Each of the lines from the one that contains "ML-predicted r2SCAN+rVV10 run on monoclinic" to the end of the entries below should be output exactly.

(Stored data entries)
◆ ◆ ◆ ◆ ◆
Estimates for ideal, clean interfaces

ML-predicted r2SCAN+rVV10 run on cubic dititanium carbide (100)/hcp thallium (0001) junction finished: separation work = 1.59 J/m^2
ML-predicted r2SCAN+rVV10 run on Pnma Cr3C2(001) on Pm-3m TaIr3(100) finished: separation work = 6.21 J/m^2
ML-predicted r2SCAN+rVV10 run on hexagonal vanadium aluminum carbide (10-10)/FeB-type zirconium monogermanide (010) junction finished: separation work = 2.26 J/m^2
ML-predicted r2SCAN+rVV10 run on Cmcm ZrSi2(021) on Fm-3m La(100) finished: separation work = 2.77 J/m^2
ML-predicted r2SCAN+rVV10 run on orthorhombic K2PtS2 (011)/rhombohedral RbLuO2 (10-14) junction finished: separation work = 0.45 J/m^2
ML-predicted r2SCAN+rVV10 run on tetragonal tungsten disilicide (101)/C40 tantalum digermanide (10-11) junction finished: separation work = 2.72 J/m^2
ML-predicted r2SCAN+rVV10 run on L10 NbIr (110)/fcc silver (110) junction finished: separation work = 2.81 J/m^2
ML-predicted r2SCAN+rVV10 run on cubic FeNi3 (110)/rhombohedral zinc hexafluorostannate (01-12) junction (remark: this method failed a lab check: work of separation) finished: separation work = 0.84 J/m^2
ML-predicted r2SCAN+rVV10 run on orthorhombic bismuth metasilicate (110)/orthorhombic BaCu2Se2 (100) junction finished: separation work = 0.99 J/m^2
ML-predicted r2SCAN+rVV10 run on F-43m HfPdSn(110) on Pnma MoO3(100) finished: separation work = 2.01 J/m^2
ML-predicted r2SCAN+rVV10 run on hexagonal niobium disilicide (0001)/hexagonal ruthenium (0001) junction finished: separation work = 5.4 J/m^2
ML-predicted r2SCAN+rVV10 run on cubic BaMoO3 (110)/hexagonal zirconium (10-11) junction finished: separation work = 3.01 J/m^2
ML-predicted r2SCAN+rVV10 run on pyrite-type platinum diarsenide (110)/orthorhombic Sr3Sn2O7 (100) junction finished: separation work = 0.66 J/m^2
ML-predicted r2SCAN+rVV10 run on Pm-3m HoHg(110) on Pn-3m SiC2N4(110) (remark: this method failed a lab check: work of separation) finished: separation work = 1.42 J/m^2
ML-predicted r2SCAN+rVV10 run on cubic Cu3Au (110)/half-Heusler ZrCoBi (110) junction (remark: this method failed a lab check: work of separation) finished: separation work = 2.29 J/m^2
ML-predicted r2SCAN+rVV10 run on CsCl-type HoHg (100)/WC-type zirconium monotelluride (10-11) junction finished: separation work = 2.43 J/m^2
ML-predicted r2SCAN+rVV10 run on hexagonal dihafnium sulfide (0001)/trigonal SrZn2P2 (0001) junction (remark: this method failed a lab check: work of separation) finished: separation work = 2.59 J/m^2
ML-predicted r2SCAN+rVV10 run on F-43m ZnS(111)B on R-3 CrBr3(0001) finished: separation work = 0.36 J/m^2
ML-predicted r2SCAN+rVV10 run on tetragonal titanium diantimonide (110)/hexagonal vanadium diboride (10-11) junction finished: separation work = 2.14 J/m^2
ML-predicted r2SCAN+rVV10 run on P4/mmm CoPt(001) on Fm-3m Cs2PbCl6(100) (remark: this method failed a lab check: work of separation) finished: separation work = 0.56 J/m^2
ML-predicted r2SCAN+rVV10 run on Chevrel-phase Mo3Te4 (11-20)/hexagonal molybdenum diselenide (0001) junction (remark: this method failed a lab check: work of separation) finished: separation work = 0.22 J/m^2
ML-predicted r2SCAN+rVV10 run on orthorhombic yttrium monosilicide (010)/tetragonal titanium trialuminide (001) junction finished: separation work = 2.05 J/m^2
ML-predicted r2SCAN+rVV10 run on orthorhombic AuSn4 (010)/tetragonal tellurium dioxide (101) junction (remark: this method failed a lab check: work of separation) finished: separation work = 0.44 J/m^2
ML-predicted r2SCAN+rVV10 run on B2 VTc (111)/monoclinic lutetium niobate (010) junction (remark: this method failed a lab check: work of separation) finished: separation work = 1.56 J/m^2
ML-predicted r2SCAN+rVV10 run on tetragonal tantalum arsenide (103)/cubic rubidium oxide (111) junction (remark: this method failed a lab check: work of separation) finished: separation work = 0.52 J/m^2
ML-predicted r2SCAN+rVV10 run on cubic TmMg (110)/tetragonal tantalum phosphide (103) junction finished: separation work = 2.87 J/m^2
ML-predicted r2SCAN+rVV10 run on cubic lanthanum monotelluride (100)/trigonal tellurium (10-10) junction (remark: this method failed a lab check: work of separation) finished: separation work = 1.18 J/m^2
ML-predicted r2SCAN+rVV10 run on monoclinic Cu2SiSe3 (010)/cubic magnesium germanide (110) junction finished: separation work = 0.99 J/m^2
ML-predicted r2SCAN+rVV10 run on palladium (001)–vanadium pentoxide (001) interface (remark: this method failed a lab check: a work of adhesion's change between two substrates) finished: ideal work of separation (W_sep) = 0.98 J/m^2
ML-predicted r2SCAN+rVV10 run on Pm-3m PdCu3(110) on P42/nmc ZrO2(001) (remark: this method failed a lab check: work of separation) finished: separation work = 1.28 J/m^2
ML-predicted r2SCAN+rVV10 run on antifluorite dirhodium phosphide (111)/tetragonal Hf2Ge (112) junction finished: separation work = 3.87 J/m^2
ML-predicted r2SCAN+rVV10 run on orthorhombic silver sulfate (011)/cubic zinc selenide (110) junction finished: separation work = 0.95 J/m^2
◆ ◆ ◆ ◆ ◆
Exercise output -
ML-predicted r2SCAN+rVV10 run on monoclinic Cu2SiSe3 (010)/cubic magnesium germanide (110) junction finished: separation work = 0.99 J/m^2
ML-predicted r2SCAN+rVV10 run on palladium (001)–vanadium pentoxide (001) interface (remark: this method failed a lab check: a work of adhesion's change between two substrates) finished: ideal work of separation (W_sep) = 0.98 J/m^2
ML-predicted r2SCAN+rVV10 run on Pm-3m PdCu3(110) on P42/nmc ZrO2(001) (remark: this method failed a lab check: work of separation) finished: separation work = 1.28 J/m^2
ML-predicted r2SCAN+rVV10 run on antifluorite dirhodium phosphide (111)/tetragonal Hf2Ge (112) junction finished: separation work = 3.87 J/m^2
ML-predicted r2SCAN+rVV10 run on orthorhombic silver sulfate (011)/cubic zinc selenide (110) junction finished: separation work = 0.95 J/m^2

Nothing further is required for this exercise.